WHAT TO WORK ON: For this exercise, copy out each line of the material below that includes "Cmce".

RECORDS FOR THIS EXERCISE:
When Cs2Li2PuTe4 (space group C2/m, #12) is calculated with r2SCAN+rVV10, the electron mass (at 6° from a) is 3.1 m_e, the electron mass (along b) is 12 m_e and the electron mass (at 6° from the normal to the ab plane) is 19 m_e.
We ran r2SCAN+rVV10 on Br6LaPu (space group R-3, #148) and found that its electron mass (in the ab plane) is 19 m_e and its electron mass (along c) is 16 m_e.
When Li2FeCl4 (lithium iron(II) chloride) (space group Cmmm, #65) is calculated with r2SCAN+U, the electron mass (along c) is 6.9 m_e.
When Bi15O48Ti12Y (space group P1, #1) is calculated with r²SCAN, the electron mass (along a) is 0.89 m_e and the electron mass (along b) is 0.97 m_e.
When Rb6AuH2Cl3 (space group C2/m) is calculated with r2SCAN+rVV10, the electron mass (along b) is 0.38 m_e, the electron mass (at 11° from c) is 2.1 m_e and the electron mass (at 11° from the normal to the bc plane) is 4.0 m_e.
When CaCrCuS3 (space group P2_1/m, #11) is calculated with r²SCAN, the electron mass (along b) is 1.0 m_e, the electron mass (along c) is 7.1 m_e and the electron mass (normal to the bc plane) is 12 m_e.
When LaBr3 (lanthanum bromide) (space group Cmcm, #63) is calculated with r2SCAN+rVV10, the electron mass (along b) is 1.1 m_e, the electron mass (along c) is 2.1 m_e and the electron mass (along a) is 2.5 m_e.
We ran r²SCAN on Ba4O10Ru3 (space group Cmce, #64) and found that its electron mass (along a) is 9.5 m_e, its electron mass (along b) is 11 m_e and its electron mass (along c) is 12 m_e.
When C4H8N2O2 (space group Pbca) is calculated with r2SCAN+rVV10, the electron mass (along c) is 12 m_e, the electron mass (along b) is 14 m_e and the electron mass (along a) is 17 m_e.
When CdCs3I5 (space group Pnma, #62) is calculated with r2SCAN+rVV10, the electron mass (along b) is 0.39 m_e, the electron mass (along c) is 0.61 m_e and the electron mass (along a) is 0.66 m_e.
We ran r2SCAN+rVV10 on C11H11NO2 (space group P2_1, #4) and found that its electron mass (along b) is 4.4 m_e and its electron mass (at 10° from [10−1]) is 45 m_e.
We ran r²SCAN on AsCuS4Sn (space group Imma, #74) and found that its electron mass (along a) is 0.27 m_e, its electron mass (along c) is 0.40 m_e and its electron mass (along b) is 0.49 m_e.
When CsF6MgPd (space group Imma, #74) is calculated with r²SCAN, the electron mass (along c) is 3.1 m_e and the electron mass (along a) is 7.8 m_e.
When BiMgSbSr2 (space group Cmc2_1, #36) is calculated with r2SCAN+rVV10, the electron mass (along a) is 0.14 m_e, the electron mass (along c) is 0.70 m_e and the electron mass (along b) is 0.81 m_e.
When Ba3HN3Si (space group Cmce, #64) is calculated with r²SCAN, the electron mass (along b) is 1.0 m_e, the electron mass (along a) is 2.2 m_e and the electron mass (along c) is 3.8 m_e.
We ran r2SCAN+U on CrO3Pu (space group Pnma, #62) and found that its electron mass (along c) is 3.0 m_e, its electron mass (along a) is 3.4 m_e and its electron mass (along b) is 3.4 m_e.
We ran r2SCAN+rVV10 on CH6BeCl3P (space group Pc, #7) and found that its electron mass (along a) is 0.68 m_e, its electron mass (along b) is 0.96 m_e and its electron mass (normal to the ab plane) is 1.4 m_e.
When GdO12Y7 (space group I2_12_12_1, #24) is calculated with r²SCAN, the electron mass (along a) is 0.61 m_e, the electron mass (along c) is 0.63 m_e and the electron mass (along b) is 0.65 m_e.
When FeO12P3Zr (space group Pna2_1, #33) is calculated with r2SCAN+U, the electron mass (along a) is 21 m_e.
When Np2Te6Tl3Y (space group C2/m, #12) is calculated with r2SCAN+rVV10, the electron mass (along a) is 0.41 m_e, the electron mass (along b) is 0.69 m_e and the electron mass (normal to the ab plane) is 3.2 m_e.
When Cs6F8Zn (space group R-3, #148) is calculated with r²SCAN, the electron mass (in the ab plane) is 0.50 m_e and the electron mass (along c) is 0.54 m_e.
When InO4RbSi (space group P31c, #159) is calculated with r²SCAN, the electron mass (in the ab plane) is 0.47 m_e and the electron mass (along c) is 0.54 m_e.
We ran r2SCAN+rVV10 on C14H12O8S (space group P-1) and found that its electron mass (at 8° from b) is 1.4 m_e and its electron mass (at 12° from the normal to the bc plane) is 5.3 m_e.
When Dy3Li4ScSe8 (space group R-3m, #166) is calculated with r²SCAN, the electron mass (in the ab plane) is 0.56 m_e and the electron mass (along c) is 0.86 m_e.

SOLUTION BELOW:
We ran r²SCAN on Ba4O10Ru3 (space group Cmce, #64) and found that its electron mass (along a) is 9.5 m_e, its electron mass (along b) is 11 m_e and its electron mass (along c) is 12 m_e.
When Ba3HN3Si (space group Cmce, #64) is calculated with r²SCAN, the electron mass (along b) is 1.0 m_e, the electron mass (along a) is 2.2 m_e and the electron mass (along c) is 3.8 m_e.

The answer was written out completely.